## PROBLEM
Only one range belongs in the answer: the line holding "Ca2Pd3In4 (Fmmm) by" through the last line of the records, reproduced as is.

------ MATERIAL SHOWN ------

Properties predicted by machine learning.

Al3In3Ga8O2 (C2/c) by ML-DFT-r2SCAN → least unscreened plasma energy over polarisations 3.28 eV
MnFe6Co5 (Cmmm) by ML-DFT-r2SCAN → least unscreened plasma energy over polarisations 5.40 eV
Ti2Pd5In (I4/mmm) by ML-DFT-r2SCAN → least unscreened plasma energy over polarisations 2.32 eV
La4HfGa7Pt2Au2 (Amm2) by ML-DFT-r2SCAN → least unscreened plasma energy over polarisations 2.15 eV
Ca2Pd3In4 (Fmmm) by ML-DFT-r2SCAN → least unscreened plasma energy over polarisations 3.94 eV
ScNb2Ru3 (P4/mmm) by ML-DFT-r2SCAN → least unscreened plasma energy over polarisations 2.78 eV
Mg2Zn3Cr8Fe12Si5 (Ima2) by ML-DFT-r2SCAN → least unscreened plasma energy over polarisations 1.24 eV
Nb12S3Si (Pmmm) by ML-DFT-r2SCAN → least unscreened plasma energy over polarisations 2.43 eV
ScIn19Pd9Rh3 (R32) by ML-DFT-r2SCAN → least unscreened plasma energy over polarisations 3.13 eV
Ir2Cr3 (I4/mmm) by ML-DFT-r2SCAN → least unscreened plasma energy over polarisations 2.62 eV
SrTa5 (P6/mmm) by ML-DFT-r2SCAN → least unscreened plasma energy over polarisations 3.05 eV
AlAgZn2 (I-4m2) by ML-DFT-r2SCAN → least unscreened plasma energy over polarisations 7.28 eV
ordered Sc2Mg0.5Zn2.5 (P4/mmm) by ML-DFT-r2SCAN → least unscreened plasma energy over polarisations 3.26 eV
La2SrAl3Ga4 (P-4m2) by ML-DFT-r2SCAN → least unscreened plasma energy over polarisations 2.35 eV
SrYSi3 (Cmcm) by ML-DFT-r2SCAN → least unscreened plasma energy over polarisations 2.46 eV
SrAu2NbSi (Pmm2) by ML-DFT-r2SCAN → least unscreened plasma energy over polarisations 2.11 eV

------

## ANSWER TO THE PROBLEM
Ca2Pd3In4 (Fmmm) by ML-DFT-r2SCAN → least unscreened plasma energy over polarisations 3.94 eV
ScNb2Ru3 (P4/mmm) by ML-DFT-r2SCAN → least unscreened plasma energy over polarisations 2.78 eV
Mg2Zn3Cr8Fe12Si5 (Ima2) by ML-DFT-r2SCAN → least unscreened plasma energy over polarisations 1.24 eV
Nb12S3Si (Pmmm) by ML-DFT-r2SCAN → least unscreened plasma energy over polarisations 2.43 eV
ScIn19Pd9Rh3 (R32) by ML-DFT-r2SCAN → least unscreened plasma energy over polarisations 3.13 eV
Ir2Cr3 (I4/mmm) by ML-DFT-r2SCAN → least unscreened plasma energy over polarisations 2.62 eV
SrTa5 (P6/mmm) by ML-DFT-r2SCAN → least unscreened plasma energy over polarisations 3.05 eV
AlAgZn2 (I-4m2) by ML-DFT-r2SCAN → least unscreened plasma energy over polarisations 7.28 eV
ordered Sc2Mg0.5Zn2.5 (P4/mmm) by ML-DFT-r2SCAN → least unscreened plasma energy over polarisations 3.26 eV
La2SrAl3Ga4 (P-4m2) by ML-DFT-r2SCAN → least unscreened plasma energy over polarisations 2.35 eV
SrYSi3 (Cmcm) by ML-DFT-r2SCAN → least unscreened plasma energy over polarisations 2.46 eV
SrAu2NbSi (Pmm2) by ML-DFT-r2SCAN → least unscreened plasma energy over polarisations 2.11 eV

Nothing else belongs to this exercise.